__Task requirements__:
In the data below, the answer is the run of lines from the line containing "surrogate r²SCAN+rVV10 predicts that C2/m" through the line containing "surrogate r²SCAN+rVV10 predicts that P-3m1", both included; print it exactly and nothing else.

(Records drawn from a dataset)
========================================================================

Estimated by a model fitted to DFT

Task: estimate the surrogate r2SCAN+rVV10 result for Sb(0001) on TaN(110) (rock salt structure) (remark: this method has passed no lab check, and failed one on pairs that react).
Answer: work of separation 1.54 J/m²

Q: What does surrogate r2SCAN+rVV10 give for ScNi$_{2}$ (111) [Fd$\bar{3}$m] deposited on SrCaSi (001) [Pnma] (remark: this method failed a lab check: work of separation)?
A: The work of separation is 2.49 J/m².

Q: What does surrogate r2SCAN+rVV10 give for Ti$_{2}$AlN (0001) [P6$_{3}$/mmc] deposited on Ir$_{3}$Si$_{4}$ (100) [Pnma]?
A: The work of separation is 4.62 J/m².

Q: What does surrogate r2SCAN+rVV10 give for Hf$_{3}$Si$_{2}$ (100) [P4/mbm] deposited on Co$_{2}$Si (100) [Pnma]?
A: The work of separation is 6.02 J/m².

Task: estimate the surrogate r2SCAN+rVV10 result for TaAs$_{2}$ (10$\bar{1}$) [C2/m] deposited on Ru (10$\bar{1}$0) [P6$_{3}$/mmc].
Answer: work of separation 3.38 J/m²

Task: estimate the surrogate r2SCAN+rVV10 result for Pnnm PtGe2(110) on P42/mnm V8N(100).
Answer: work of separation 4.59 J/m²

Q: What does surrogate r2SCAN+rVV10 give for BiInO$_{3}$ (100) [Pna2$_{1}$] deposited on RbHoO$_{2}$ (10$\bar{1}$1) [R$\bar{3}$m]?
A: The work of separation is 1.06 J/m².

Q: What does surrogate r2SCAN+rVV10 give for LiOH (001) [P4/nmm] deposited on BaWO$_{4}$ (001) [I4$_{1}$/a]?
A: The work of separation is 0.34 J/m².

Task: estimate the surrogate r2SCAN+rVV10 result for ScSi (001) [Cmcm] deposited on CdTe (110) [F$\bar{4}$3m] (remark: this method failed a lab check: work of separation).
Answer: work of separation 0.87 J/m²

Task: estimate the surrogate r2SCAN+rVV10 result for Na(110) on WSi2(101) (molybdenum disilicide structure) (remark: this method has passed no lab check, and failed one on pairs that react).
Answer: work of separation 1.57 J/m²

========================================================================

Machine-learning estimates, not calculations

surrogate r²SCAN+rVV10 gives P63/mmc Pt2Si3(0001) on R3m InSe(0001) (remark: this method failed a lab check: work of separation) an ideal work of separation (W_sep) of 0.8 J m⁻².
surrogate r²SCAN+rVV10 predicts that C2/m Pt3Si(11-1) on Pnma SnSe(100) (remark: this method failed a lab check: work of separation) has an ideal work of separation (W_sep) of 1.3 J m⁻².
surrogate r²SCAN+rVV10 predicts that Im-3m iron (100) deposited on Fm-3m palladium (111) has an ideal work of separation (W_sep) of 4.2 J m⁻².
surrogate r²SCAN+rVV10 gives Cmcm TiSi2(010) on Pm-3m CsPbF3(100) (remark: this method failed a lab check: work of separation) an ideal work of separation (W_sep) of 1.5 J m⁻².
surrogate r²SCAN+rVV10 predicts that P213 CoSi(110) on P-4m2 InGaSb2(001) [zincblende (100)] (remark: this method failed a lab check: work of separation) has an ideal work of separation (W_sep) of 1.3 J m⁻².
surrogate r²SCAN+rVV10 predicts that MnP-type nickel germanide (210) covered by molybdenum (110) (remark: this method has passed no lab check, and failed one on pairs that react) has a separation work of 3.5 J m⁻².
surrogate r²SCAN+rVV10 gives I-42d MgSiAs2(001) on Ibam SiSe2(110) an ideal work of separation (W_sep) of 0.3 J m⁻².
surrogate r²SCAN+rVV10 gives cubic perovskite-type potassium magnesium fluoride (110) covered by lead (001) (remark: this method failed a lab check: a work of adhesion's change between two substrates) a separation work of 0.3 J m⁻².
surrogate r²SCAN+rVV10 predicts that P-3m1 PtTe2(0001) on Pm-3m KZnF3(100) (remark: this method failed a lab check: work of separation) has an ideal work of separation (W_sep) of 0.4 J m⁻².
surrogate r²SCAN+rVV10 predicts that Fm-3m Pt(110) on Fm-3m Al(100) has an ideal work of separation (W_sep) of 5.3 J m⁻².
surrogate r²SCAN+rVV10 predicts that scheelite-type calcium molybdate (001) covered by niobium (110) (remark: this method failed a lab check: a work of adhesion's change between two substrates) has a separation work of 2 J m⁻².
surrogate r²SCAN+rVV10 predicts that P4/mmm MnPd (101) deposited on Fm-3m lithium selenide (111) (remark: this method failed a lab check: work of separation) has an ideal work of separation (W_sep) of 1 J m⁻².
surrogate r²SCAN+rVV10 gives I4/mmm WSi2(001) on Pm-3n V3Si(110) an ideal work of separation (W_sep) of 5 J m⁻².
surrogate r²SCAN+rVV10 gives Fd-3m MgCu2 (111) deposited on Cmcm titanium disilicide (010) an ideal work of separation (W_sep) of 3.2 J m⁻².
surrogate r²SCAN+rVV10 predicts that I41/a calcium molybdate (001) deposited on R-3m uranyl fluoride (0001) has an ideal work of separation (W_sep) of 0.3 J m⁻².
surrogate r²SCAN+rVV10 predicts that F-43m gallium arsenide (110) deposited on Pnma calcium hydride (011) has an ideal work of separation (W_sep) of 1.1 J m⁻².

========================================================================

__Solution for this exercise__:
surrogate r²SCAN+rVV10 predicts that C2/m Pt3Si(11-1) on Pnma SnSe(100) (remark: this method failed a lab check: work of separation) has an ideal work of separation (W_sep) of 1.3 J m⁻².
surrogate r²SCAN+rVV10 predicts that Im-3m iron (100) deposited on Fm-3m palladium (111) has an ideal work of separation (W_sep) of 4.2 J m⁻².
surrogate r²SCAN+rVV10 gives Cmcm TiSi2(010) on Pm-3m CsPbF3(100) (remark: this method failed a lab check: work of separation) an ideal work of separation (W_sep) of 1.5 J m⁻².
surrogate r²SCAN+rVV10 predicts that P213 CoSi(110) on P-4m2 InGaSb2(001) [zincblende (100)] (remark: this method failed a lab check: work of separation) has an ideal work of separation (W_sep) of 1.3 J m⁻².
surrogate r²SCAN+rVV10 predicts that MnP-type nickel germanide (210) covered by molybdenum (110) (remark: this method has passed no lab check, and failed one on pairs that react) has a separation work of 3.5 J m⁻².
surrogate r²SCAN+rVV10 gives I-42d MgSiAs2(001) on Ibam SiSe2(110) an ideal work of separation (W_sep) of 0.3 J m⁻².
surrogate r²SCAN+rVV10 gives cubic perovskite-type potassium magnesium fluoride (110) covered by lead (001) (remark: this method failed a lab check: a work of adhesion's change between two substrates) a separation work of 0.3 J m⁻².
surrogate r²SCAN+rVV10 predicts that P-3m1 PtTe2(0001) on Pm-3m KZnF3(100) (remark: this method failed a lab check: work of separation) has an ideal work of separation (W_sep) of 0.4 J m⁻².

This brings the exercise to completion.